Return exactly those lines of the material below that fall between the line holding "## AlZnCa (100)" and the line holding "0.467 states/eV per atom", inclusive.

GIVEN DATA

##############################

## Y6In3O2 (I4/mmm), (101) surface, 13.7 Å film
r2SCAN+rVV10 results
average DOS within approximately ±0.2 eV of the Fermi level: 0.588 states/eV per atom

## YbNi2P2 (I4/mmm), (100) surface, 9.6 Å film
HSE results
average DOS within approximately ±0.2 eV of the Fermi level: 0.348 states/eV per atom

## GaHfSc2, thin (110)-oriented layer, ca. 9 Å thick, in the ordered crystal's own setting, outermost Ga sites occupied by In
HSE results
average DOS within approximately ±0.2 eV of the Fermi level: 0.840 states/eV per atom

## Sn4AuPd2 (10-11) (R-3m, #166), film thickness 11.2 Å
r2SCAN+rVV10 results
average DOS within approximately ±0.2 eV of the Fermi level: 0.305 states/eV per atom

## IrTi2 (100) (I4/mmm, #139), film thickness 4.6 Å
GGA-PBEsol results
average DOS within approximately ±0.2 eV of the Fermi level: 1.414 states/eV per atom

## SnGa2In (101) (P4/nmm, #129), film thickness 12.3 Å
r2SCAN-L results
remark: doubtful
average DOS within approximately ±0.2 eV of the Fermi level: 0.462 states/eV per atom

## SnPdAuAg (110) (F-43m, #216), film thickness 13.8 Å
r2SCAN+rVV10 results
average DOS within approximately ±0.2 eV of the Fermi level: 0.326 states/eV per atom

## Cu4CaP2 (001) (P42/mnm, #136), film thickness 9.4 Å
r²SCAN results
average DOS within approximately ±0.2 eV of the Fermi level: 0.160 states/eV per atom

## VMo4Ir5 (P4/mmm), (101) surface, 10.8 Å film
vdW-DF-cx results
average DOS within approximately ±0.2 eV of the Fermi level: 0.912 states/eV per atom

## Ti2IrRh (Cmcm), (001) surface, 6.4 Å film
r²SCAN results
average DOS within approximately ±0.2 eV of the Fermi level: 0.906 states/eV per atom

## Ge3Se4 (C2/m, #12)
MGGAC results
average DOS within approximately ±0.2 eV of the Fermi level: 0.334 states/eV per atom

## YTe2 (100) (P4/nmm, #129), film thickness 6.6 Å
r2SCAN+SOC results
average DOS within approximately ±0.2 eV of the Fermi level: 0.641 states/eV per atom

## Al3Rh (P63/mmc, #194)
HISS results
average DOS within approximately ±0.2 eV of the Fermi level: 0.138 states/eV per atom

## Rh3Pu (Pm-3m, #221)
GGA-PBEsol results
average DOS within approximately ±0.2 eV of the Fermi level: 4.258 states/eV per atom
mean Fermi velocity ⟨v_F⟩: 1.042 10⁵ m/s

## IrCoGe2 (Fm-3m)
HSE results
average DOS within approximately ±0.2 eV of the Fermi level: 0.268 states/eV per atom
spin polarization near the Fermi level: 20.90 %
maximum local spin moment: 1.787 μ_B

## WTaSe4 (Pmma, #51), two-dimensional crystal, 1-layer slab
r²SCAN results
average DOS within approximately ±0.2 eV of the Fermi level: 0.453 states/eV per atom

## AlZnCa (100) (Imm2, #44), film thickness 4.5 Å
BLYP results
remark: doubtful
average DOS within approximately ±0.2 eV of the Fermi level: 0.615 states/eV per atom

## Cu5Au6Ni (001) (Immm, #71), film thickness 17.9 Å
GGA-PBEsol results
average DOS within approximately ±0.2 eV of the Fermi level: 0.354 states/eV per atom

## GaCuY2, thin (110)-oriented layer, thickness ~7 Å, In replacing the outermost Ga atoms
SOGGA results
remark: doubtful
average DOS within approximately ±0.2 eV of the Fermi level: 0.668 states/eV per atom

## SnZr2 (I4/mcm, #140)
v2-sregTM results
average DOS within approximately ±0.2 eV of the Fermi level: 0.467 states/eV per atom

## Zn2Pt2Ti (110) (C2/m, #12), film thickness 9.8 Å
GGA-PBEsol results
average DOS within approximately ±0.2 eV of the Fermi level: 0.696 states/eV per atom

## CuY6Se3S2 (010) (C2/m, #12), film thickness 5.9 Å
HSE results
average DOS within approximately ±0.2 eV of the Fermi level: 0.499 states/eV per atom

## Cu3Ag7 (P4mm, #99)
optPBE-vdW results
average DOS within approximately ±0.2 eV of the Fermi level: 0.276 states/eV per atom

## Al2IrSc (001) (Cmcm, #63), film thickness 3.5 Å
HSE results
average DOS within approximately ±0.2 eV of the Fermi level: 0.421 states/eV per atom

##############################

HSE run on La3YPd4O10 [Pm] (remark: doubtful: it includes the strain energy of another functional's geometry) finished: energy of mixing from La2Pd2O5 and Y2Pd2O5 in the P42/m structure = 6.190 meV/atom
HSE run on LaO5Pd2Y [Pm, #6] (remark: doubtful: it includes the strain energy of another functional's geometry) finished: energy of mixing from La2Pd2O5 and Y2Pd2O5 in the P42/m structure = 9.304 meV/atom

##############################

RESPONSE TO THIS TASK
## AlZnCa (100) (Imm2, #44), film thickness 4.5 Å
BLYP results
remark: doubtful
average DOS within approximately ±0.2 eV of the Fermi level: 0.615 states/eV per atom

## Cu5Au6Ni (001) (Immm, #71), film thickness 17.9 Å
GGA-PBEsol results
average DOS within approximately ±0.2 eV of the Fermi level: 0.354 states/eV per atom

## GaCuY2, thin (110)-oriented layer, thickness ~7 Å, In replacing the outermost Ga atoms
SOGGA results
remark: doubtful
average DOS within approximately ±0.2 eV of the Fermi level: 0.668 states/eV per atom

## SnZr2 (I4/mcm, #140)
v2-sregTM results
average DOS within approximately ±0.2 eV of the Fermi level: 0.467 states/eV per atom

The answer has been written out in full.